> **TASK**
If a line in the entries contains the word "monoclinic", list it.

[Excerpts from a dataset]
========================
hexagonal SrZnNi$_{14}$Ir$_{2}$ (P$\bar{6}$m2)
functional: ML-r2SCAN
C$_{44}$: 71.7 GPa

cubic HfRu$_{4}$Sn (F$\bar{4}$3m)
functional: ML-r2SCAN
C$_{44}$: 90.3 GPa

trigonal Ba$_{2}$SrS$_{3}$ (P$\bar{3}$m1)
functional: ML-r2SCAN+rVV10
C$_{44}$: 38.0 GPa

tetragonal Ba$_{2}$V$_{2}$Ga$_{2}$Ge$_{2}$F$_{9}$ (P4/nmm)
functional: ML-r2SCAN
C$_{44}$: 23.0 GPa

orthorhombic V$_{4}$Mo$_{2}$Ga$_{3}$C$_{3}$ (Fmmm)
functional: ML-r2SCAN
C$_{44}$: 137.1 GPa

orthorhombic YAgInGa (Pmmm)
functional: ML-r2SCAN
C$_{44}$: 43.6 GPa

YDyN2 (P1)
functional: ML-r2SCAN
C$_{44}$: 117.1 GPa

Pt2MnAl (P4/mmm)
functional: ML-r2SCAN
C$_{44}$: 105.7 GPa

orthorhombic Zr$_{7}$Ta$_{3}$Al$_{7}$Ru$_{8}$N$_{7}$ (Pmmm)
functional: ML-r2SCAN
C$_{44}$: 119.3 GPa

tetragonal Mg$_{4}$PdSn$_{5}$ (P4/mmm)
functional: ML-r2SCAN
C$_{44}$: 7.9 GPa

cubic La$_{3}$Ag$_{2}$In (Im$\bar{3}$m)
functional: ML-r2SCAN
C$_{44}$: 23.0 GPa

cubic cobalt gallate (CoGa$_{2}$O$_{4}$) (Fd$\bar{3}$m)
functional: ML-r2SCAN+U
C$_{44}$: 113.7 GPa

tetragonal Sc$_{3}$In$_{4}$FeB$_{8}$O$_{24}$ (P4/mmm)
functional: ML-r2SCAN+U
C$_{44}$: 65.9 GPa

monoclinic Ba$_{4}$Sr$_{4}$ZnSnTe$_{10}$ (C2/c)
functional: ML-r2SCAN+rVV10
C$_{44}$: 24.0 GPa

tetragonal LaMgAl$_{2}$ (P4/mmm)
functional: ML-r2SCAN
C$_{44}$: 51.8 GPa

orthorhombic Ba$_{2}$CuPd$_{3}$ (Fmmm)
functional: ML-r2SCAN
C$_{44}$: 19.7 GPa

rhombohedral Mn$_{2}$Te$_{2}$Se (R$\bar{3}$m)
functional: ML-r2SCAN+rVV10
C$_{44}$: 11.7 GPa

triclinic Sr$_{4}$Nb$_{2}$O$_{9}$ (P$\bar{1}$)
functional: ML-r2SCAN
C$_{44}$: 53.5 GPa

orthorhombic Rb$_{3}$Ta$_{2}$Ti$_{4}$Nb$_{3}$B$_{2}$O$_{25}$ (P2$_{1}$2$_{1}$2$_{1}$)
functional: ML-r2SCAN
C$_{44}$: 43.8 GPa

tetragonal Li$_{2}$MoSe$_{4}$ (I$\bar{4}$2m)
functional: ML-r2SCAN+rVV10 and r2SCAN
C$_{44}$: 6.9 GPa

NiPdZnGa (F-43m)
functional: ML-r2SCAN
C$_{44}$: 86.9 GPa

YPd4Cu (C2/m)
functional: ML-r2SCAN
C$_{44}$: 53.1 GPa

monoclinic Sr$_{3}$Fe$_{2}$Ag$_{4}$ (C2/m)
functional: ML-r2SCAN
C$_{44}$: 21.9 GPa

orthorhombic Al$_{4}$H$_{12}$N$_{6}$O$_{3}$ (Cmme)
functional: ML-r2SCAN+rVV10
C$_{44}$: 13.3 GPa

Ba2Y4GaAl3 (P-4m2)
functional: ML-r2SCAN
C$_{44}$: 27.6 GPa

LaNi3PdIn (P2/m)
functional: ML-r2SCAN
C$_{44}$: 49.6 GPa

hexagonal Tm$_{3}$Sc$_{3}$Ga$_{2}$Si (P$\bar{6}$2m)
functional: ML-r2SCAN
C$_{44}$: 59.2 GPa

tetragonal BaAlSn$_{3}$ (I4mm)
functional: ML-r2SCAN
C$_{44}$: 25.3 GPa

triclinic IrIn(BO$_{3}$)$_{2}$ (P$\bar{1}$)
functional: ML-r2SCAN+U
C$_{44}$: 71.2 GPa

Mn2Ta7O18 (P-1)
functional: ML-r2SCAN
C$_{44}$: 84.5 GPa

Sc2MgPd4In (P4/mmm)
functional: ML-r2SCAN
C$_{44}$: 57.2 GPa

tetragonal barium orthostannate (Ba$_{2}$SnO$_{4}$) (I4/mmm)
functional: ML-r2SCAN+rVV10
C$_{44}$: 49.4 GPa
========================
> **RESULT OF THIS EXERCISE**
monoclinic Ba$_{4}$Sr$_{4}$ZnSnTe$_{10}$ (C2/c)
monoclinic Sr$_{3}$Fe$_{2}$Ag$_{4}$ (C2/m)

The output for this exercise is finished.